TASK GOAL
Your answer should consist only of the lines below from the one with "meta-GGA | 6.7 |" through the one with "ML-r2SCAN+rVV10 | 15.3 |", copied exactly.

PROVIDED DATA
- Zr7ScPd4Se17 in P21/c: ML-r²SCAN ε_2 at 633 nm 10.0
Q: What does ML-r²SCAN give for a neutral vacancy on the ruthenium sublattice (V_Ru) in RuTiSb in F-43m, #216 (Ru-rich conditions)?
A: The energy of formation is 0.7 eV.

Q: What does ML-r2SCAN+rVV10 give for a neutral Rh vacancy in O2RhS7 in C2/m (Rh-rich)?
A: The energy of formation is 2.9 eV.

| crystal | space group | theory | mean electron mass [electron masses] |
|---|---|---|---|
| Ga5LaSe4Si2 | Cm | ML-r2SCAN+rVV10 | 0.36 |
| rubidium iridium lead hydride (RbIrPbH6) | P3m1 | ML-r2SCAN meta-GGA | 0.68 |
| cesium potassium scandium fluoride (Cs2KSc3F12) | R-3m | ML-r2SCAN meta-GGA | 5.8 |
| barium zirconium oxide (Ba5Zr2O9) | P1 | ML-r2SCAN meta-GGA | 0.96 |
| C18H12Cl3OP | P-1 | ML-r2SCAN meta-GGA | 6.7 |
| YLaN2 | P21/c | ML-HSE06 with spin-orbit coupling where it matters, over all directions | 0.45 |
| C12H28Sb6NiS2 | P-1 | ML-r2SCAN+rVV10 | 1.76 |
| Rb2NaW3F12 | R-3m | ML-r2SCAN+U | 0.63 |
| Ni8O9 | R-3m | ML-r2SCAN+U | 1.92 |
| SbAsS | P1 | ML-r2SCAN+rVV10 | 0.36 |
| AlF12In5Se2 | Fddd | ML-r2SCAN meta-GGA | 0.46 |
| Ag2F6SbTl | R3 | ML-r2SCAN+rVV10 | 1.17 |
| C12H24W3O12Sm | R3 | ML-r2SCAN+rVV10 | 15.3 |
| B12Mo2Ni9O33 | P6_522 | ML-r2SCAN+U | 14.7 |
| copper silver tungsten sulfide (CuAgWS7) | P-1 | ML-r2SCAN meta-GGA | 1.90 |
| CuNiHfO4 | P4122 | ML-r2SCAN+U | 4.9 |
| Br2I4NaU | C2 | ML-r2SCAN+U+rVV10 | 11.6 |
| Fr2Ru2Ge2O7 | P21/c | ML-r2SCAN meta-GGA | 1.22 |
| Ce2P2S | P63/mmc | ML-r2SCAN meta-GGA | 9.1 |
| sodium lithium fluoride (NaLi3F4) | Pm-3m | ML-r2SCAN meta-GGA | 0.66 |
| PbMgF4 | I41md | ML-r2SCAN meta-GGA | 0.96 |
| thallium barium titanium oxide (Tl3Ba2TiO6) | C2/m | ML-r2SCAN+rVV10 | 0.60 |
| BiISe | Pnma | ML-r2SCAN+rVV10 | 0.38 |
| lutetium molybdenum oxide (Lu2MoO5) | P4/m | ML-r2SCAN meta-GGA | 2.31 |
| C12H9ClTi2O4Fe | Cc | ML-r2SCAN+rVV10 | 13.3 |
| Ag7Au7Cl18I14Ra | P2_1 | ML-r2SCAN+rVV10 | 1.94 |
| Ag4Cs2HgS6SnTe2 | P2_1/m | ML-r2SCAN+rVV10 | 0.50 |
| F13Hg3Rb3ScTl | R-3 | ML-r2SCAN meta-GGA | 0.97 |
| sodium protactinium selenide (Na3PaSe4) | Cmmm | ML-r2SCAN+rVV10 | 9.8 |
| Ba6O4Si3Te8 | P4/mmm | ML-r2SCAN, without spin-orbit coupling, over all directions | 0.45 |
| HInO2 | P2_13 | ML-r2SCAN meta-GGA | 0.266 |
| Cs6Gd6Pt6I2O23 | P42/mnm | ML-r2SCAN meta-GGA | 1.20 |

OUTPUT FOR THIS TASK
| C18H12Cl3OP | P-1 | ML-r2SCAN meta-GGA | 6.7 |
| YLaN2 | P21/c | ML-HSE06 with spin-orbit coupling where it matters, over all directions | 0.45 |
| C12H28Sb6NiS2 | P-1 | ML-r2SCAN+rVV10 | 1.76 |
| Rb2NaW3F12 | R-3m | ML-r2SCAN+U | 0.63 |
| Ni8O9 | R-3m | ML-r2SCAN+U | 1.92 |
| SbAsS | P1 | ML-r2SCAN+rVV10 | 0.36 |
| AlF12In5Se2 | Fddd | ML-r2SCAN meta-GGA | 0.46 |
| Ag2F6SbTl | R3 | ML-r2SCAN+rVV10 | 1.17 |
| C12H24W3O12Sm | R3 | ML-r2SCAN+rVV10 | 15.3 |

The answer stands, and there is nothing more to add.